■ Exercise details
Only the lines from the one containing "Estimated by a model fitted to DFT" through the one containing "(r2SCAN) | 2.48 |" should be printed, exactly as they appear below, with both ends included.

■ Exercise material
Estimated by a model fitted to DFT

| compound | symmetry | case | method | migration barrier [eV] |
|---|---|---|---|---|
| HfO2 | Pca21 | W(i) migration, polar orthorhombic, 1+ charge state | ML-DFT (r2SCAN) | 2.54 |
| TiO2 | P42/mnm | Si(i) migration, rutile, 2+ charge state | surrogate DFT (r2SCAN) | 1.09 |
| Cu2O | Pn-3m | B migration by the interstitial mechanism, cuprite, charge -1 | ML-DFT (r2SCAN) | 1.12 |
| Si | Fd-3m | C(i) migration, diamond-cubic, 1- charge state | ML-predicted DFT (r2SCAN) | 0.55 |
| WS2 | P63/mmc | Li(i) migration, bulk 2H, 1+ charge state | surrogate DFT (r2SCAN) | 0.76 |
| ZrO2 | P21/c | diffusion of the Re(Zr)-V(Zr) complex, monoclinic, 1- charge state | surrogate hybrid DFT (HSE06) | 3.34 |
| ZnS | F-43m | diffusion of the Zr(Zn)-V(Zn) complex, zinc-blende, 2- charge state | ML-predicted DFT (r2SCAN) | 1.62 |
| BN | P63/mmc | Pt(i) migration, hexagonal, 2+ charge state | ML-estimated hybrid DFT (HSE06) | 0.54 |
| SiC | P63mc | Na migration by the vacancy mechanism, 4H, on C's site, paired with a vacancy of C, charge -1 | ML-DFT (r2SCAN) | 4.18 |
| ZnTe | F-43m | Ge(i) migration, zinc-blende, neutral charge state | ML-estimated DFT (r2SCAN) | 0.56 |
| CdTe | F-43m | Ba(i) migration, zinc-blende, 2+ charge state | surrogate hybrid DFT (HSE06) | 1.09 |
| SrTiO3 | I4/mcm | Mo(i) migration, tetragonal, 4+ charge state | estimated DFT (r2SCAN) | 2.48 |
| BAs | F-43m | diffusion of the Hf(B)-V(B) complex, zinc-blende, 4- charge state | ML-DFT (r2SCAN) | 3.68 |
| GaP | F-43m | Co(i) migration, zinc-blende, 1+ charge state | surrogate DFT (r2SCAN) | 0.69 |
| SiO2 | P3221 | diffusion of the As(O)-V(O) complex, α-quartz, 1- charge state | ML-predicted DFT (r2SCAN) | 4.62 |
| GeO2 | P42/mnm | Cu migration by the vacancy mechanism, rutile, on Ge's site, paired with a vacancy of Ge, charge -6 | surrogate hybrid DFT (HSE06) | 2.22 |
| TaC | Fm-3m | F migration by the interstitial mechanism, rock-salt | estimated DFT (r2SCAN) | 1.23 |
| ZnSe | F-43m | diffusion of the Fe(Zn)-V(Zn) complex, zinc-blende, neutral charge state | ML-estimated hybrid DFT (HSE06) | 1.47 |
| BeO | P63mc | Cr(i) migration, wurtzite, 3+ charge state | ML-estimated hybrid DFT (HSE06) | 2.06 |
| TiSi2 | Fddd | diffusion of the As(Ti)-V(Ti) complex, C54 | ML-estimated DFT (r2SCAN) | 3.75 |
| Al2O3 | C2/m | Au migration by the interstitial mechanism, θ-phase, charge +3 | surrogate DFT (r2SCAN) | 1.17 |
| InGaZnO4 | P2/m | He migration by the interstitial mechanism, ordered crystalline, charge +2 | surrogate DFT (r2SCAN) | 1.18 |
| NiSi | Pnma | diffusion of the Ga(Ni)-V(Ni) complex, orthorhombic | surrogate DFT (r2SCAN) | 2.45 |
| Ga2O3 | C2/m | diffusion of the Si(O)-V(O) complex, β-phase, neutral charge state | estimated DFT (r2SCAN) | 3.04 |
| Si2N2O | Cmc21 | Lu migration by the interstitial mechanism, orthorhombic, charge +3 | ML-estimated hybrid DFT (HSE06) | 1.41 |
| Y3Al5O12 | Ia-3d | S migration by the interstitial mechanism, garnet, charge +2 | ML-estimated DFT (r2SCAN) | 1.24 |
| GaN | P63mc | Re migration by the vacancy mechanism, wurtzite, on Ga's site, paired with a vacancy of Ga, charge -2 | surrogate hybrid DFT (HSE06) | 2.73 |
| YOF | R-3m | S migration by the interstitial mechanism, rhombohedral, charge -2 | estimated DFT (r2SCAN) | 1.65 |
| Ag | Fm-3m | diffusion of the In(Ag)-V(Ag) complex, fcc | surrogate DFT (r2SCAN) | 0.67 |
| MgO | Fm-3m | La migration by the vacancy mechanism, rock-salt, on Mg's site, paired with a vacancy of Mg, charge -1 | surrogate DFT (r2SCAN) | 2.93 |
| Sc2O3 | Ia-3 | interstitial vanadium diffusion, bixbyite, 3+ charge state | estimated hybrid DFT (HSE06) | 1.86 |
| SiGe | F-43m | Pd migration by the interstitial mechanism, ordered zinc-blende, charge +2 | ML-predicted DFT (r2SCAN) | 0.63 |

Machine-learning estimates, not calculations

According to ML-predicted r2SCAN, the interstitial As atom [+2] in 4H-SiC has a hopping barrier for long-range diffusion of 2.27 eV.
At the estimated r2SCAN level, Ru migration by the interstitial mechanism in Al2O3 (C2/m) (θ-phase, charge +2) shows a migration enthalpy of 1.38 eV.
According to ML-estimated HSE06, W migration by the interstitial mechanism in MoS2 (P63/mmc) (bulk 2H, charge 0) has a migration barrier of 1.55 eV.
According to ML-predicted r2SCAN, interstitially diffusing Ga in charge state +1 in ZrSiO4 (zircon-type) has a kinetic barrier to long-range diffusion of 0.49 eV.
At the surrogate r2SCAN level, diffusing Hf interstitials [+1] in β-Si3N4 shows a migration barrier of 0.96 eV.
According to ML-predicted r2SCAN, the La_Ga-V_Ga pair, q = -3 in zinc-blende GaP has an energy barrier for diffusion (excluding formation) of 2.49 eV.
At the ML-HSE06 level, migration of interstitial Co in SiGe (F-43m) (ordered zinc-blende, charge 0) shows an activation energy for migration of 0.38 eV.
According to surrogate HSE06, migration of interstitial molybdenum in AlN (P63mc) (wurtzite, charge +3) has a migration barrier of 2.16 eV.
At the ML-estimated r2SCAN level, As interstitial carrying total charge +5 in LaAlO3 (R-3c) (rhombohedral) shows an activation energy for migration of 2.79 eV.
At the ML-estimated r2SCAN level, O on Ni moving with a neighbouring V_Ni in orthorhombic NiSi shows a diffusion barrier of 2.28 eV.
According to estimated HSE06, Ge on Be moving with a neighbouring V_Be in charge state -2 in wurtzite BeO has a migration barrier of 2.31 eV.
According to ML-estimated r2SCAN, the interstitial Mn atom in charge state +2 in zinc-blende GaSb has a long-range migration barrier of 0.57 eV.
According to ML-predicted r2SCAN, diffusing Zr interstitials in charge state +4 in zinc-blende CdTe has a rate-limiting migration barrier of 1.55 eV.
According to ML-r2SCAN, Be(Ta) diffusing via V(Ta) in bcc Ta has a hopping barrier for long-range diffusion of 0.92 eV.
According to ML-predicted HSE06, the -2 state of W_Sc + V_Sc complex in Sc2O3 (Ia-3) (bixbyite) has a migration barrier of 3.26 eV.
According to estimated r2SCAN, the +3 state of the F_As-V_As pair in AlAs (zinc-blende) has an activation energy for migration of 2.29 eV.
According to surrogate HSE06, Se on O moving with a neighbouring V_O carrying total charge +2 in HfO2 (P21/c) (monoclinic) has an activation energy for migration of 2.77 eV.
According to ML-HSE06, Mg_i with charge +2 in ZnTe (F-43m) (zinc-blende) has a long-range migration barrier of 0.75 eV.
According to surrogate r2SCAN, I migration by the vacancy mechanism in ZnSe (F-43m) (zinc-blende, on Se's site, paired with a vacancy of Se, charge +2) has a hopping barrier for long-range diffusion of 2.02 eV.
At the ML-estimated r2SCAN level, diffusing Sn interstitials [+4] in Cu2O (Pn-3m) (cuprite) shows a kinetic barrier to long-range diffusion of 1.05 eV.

* * *

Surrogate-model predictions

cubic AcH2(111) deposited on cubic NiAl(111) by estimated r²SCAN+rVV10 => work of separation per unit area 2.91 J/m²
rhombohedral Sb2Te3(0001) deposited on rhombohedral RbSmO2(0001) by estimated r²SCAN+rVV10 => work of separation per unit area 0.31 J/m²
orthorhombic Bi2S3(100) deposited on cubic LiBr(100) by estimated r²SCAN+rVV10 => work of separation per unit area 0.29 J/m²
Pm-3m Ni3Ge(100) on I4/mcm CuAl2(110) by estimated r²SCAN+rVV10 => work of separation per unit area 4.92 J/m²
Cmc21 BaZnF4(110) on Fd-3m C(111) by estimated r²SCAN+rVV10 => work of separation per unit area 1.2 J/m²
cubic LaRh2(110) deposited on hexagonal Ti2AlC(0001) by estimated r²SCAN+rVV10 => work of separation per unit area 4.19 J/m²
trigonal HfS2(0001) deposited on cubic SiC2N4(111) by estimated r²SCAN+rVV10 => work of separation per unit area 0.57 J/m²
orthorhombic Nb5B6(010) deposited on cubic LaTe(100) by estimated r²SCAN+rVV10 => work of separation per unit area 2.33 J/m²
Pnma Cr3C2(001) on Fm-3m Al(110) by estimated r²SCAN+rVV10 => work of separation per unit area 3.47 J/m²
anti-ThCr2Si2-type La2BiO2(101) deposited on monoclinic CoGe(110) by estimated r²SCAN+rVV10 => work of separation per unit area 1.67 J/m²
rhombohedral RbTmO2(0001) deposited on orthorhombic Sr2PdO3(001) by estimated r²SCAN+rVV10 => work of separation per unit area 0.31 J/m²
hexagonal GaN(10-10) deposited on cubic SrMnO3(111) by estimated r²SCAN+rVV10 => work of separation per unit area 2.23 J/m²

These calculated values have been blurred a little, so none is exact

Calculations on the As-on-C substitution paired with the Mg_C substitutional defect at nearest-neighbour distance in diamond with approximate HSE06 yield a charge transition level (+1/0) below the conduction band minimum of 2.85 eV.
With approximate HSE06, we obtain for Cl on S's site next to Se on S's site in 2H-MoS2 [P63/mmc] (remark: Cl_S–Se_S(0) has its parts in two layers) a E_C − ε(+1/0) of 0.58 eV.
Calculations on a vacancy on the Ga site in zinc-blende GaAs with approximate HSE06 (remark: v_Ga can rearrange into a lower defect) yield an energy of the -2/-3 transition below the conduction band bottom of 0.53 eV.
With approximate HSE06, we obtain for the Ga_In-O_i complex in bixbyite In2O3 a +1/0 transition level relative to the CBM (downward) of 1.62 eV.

■ Reply to the task
Estimated by a model fitted to DFT

| compound | symmetry | case | method | migration barrier [eV] |
|---|---|---|---|---|
| HfO2 | Pca21 | W(i) migration, polar orthorhombic, 1+ charge state | ML-DFT (r2SCAN) | 2.54 |
| TiO2 | P42/mnm | Si(i) migration, rutile, 2+ charge state | surrogate DFT (r2SCAN) | 1.09 |
| Cu2O | Pn-3m | B migration by the interstitial mechanism, cuprite, charge -1 | ML-DFT (r2SCAN) | 1.12 |
| Si | Fd-3m | C(i) migration, diamond-cubic, 1- charge state | ML-predicted DFT (r2SCAN) | 0.55 |
| WS2 | P63/mmc | Li(i) migration, bulk 2H, 1+ charge state | surrogate DFT (r2SCAN) | 0.76 |
| ZrO2 | P21/c | diffusion of the Re(Zr)-V(Zr) complex, monoclinic, 1- charge state | surrogate hybrid DFT (HSE06) | 3.34 |
| ZnS | F-43m | diffusion of the Zr(Zn)-V(Zn) complex, zinc-blende, 2- charge state | ML-predicted DFT (r2SCAN) | 1.62 |
| BN | P63/mmc | Pt(i) migration, hexagonal, 2+ charge state | ML-estimated hybrid DFT (HSE06) | 0.54 |
| SiC | P63mc | Na migration by the vacancy mechanism, 4H, on C's site, paired with a vacancy of C, charge -1 | ML-DFT (r2SCAN) | 4.18 |
| ZnTe | F-43m | Ge(i) migration, zinc-blende, neutral charge state | ML-estimated DFT (r2SCAN) | 0.56 |
| CdTe | F-43m | Ba(i) migration, zinc-blende, 2+ charge state | surrogate hybrid DFT (HSE06) | 1.09 |
| SrTiO3 | I4/mcm | Mo(i) migration, tetragonal, 4+ charge state | estimated DFT (r2SCAN) | 2.48 |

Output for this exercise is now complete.